## Assignment
Begin with the first line of the entries below and reproduce each line exactly, ending with the line that holds "- CsAgF3 [I4/mcm], K".
-------- Material for this exercise
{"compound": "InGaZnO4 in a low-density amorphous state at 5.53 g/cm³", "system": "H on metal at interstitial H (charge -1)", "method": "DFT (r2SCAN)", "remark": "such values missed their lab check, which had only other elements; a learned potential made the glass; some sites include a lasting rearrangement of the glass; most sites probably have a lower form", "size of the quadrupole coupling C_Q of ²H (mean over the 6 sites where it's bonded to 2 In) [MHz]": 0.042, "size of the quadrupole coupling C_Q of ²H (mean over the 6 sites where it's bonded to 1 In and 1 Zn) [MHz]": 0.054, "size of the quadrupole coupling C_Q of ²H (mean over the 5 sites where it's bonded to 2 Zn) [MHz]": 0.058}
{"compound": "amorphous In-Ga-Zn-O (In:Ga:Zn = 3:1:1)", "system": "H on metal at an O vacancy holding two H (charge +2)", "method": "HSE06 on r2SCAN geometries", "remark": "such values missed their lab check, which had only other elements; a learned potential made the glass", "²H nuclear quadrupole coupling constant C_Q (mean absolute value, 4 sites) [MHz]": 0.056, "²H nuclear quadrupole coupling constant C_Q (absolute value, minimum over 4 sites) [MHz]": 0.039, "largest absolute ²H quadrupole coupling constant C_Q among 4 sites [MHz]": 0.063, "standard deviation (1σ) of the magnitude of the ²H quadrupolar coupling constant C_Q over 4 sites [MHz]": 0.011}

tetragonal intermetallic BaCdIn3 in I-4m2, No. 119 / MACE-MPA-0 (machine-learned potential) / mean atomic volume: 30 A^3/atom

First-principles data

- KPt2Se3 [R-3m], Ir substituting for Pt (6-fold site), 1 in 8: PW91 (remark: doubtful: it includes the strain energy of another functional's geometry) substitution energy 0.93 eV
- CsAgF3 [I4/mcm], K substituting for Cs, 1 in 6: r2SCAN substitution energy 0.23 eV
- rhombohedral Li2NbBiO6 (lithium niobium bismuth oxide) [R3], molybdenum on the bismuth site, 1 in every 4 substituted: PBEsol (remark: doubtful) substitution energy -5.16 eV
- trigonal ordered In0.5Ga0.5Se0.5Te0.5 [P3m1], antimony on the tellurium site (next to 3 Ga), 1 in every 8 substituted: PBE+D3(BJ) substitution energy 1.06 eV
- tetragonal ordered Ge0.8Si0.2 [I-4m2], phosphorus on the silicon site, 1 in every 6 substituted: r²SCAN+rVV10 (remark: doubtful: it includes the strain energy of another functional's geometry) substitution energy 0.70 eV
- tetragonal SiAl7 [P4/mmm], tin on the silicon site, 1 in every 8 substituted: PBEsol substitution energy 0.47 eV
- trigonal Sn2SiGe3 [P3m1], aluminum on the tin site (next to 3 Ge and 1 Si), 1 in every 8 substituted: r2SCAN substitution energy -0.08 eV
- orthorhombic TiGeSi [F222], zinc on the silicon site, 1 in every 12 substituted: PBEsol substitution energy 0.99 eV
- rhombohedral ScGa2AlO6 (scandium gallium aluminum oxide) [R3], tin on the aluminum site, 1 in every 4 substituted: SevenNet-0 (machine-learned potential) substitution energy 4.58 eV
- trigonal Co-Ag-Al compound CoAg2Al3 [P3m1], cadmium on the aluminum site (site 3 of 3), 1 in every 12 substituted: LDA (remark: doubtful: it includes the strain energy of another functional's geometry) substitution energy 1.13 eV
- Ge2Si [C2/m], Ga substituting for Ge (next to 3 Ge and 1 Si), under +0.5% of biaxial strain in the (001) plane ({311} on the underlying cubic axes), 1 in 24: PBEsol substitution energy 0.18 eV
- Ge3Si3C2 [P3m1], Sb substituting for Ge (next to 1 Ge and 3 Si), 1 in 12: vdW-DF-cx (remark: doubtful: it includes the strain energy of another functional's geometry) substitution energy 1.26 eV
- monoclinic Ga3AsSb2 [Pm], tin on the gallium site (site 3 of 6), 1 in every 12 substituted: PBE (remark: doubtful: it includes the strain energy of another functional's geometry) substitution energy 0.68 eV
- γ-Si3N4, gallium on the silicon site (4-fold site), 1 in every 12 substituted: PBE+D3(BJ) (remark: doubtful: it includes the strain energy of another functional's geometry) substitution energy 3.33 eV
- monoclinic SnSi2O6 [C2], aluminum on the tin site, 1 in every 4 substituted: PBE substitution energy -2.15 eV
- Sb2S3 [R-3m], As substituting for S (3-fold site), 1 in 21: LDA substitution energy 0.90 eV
----------------
## Reply to the task
{"compound": "InGaZnO4 in a low-density amorphous state at 5.53 g/cm³", "system": "H on metal at interstitial H (charge -1)", "method": "DFT (r2SCAN)", "remark": "such values missed their lab check, which had only other elements; a learned potential made the glass; some sites include a lasting rearrangement of the glass; most sites probably have a lower form", "size of the quadrupole coupling C_Q of ²H (mean over the 6 sites where it's bonded to 2 In) [MHz]": 0.042, "size of the quadrupole coupling C_Q of ²H (mean over the 6 sites where it's bonded to 1 In and 1 Zn) [MHz]": 0.054, "size of the quadrupole coupling C_Q of ²H (mean over the 5 sites where it's bonded to 2 Zn) [MHz]": 0.058}
{"compound": "amorphous In-Ga-Zn-O (In:Ga:Zn = 3:1:1)", "system": "H on metal at an O vacancy holding two H (charge +2)", "method": "HSE06 on r2SCAN geometries", "remark": "such values missed their lab check, which had only other elements; a learned potential made the glass", "²H nuclear quadrupole coupling constant C_Q (mean absolute value, 4 sites) [MHz]": 0.056, "²H nuclear quadrupole coupling constant C_Q (absolute value, minimum over 4 sites) [MHz]": 0.039, "largest absolute ²H quadrupole coupling constant C_Q among 4 sites [MHz]": 0.063, "standard deviation (1σ) of the magnitude of the ²H quadrupolar coupling constant C_Q over 4 sites [MHz]": 0.011}

tetragonal intermetallic BaCdIn3 in I-4m2, No. 119 / MACE-MPA-0 (machine-learned potential) / mean atomic volume: 30 A^3/atom

First-principles data

- KPt2Se3 [R-3m], Ir substituting for Pt (6-fold site), 1 in 8: PW91 (remark: doubtful: it includes the strain energy of another functional's geometry) substitution energy 0.93 eV
- CsAgF3 [I4/mcm], K substituting for Cs, 1 in 6: r2SCAN substitution energy 0.23 eV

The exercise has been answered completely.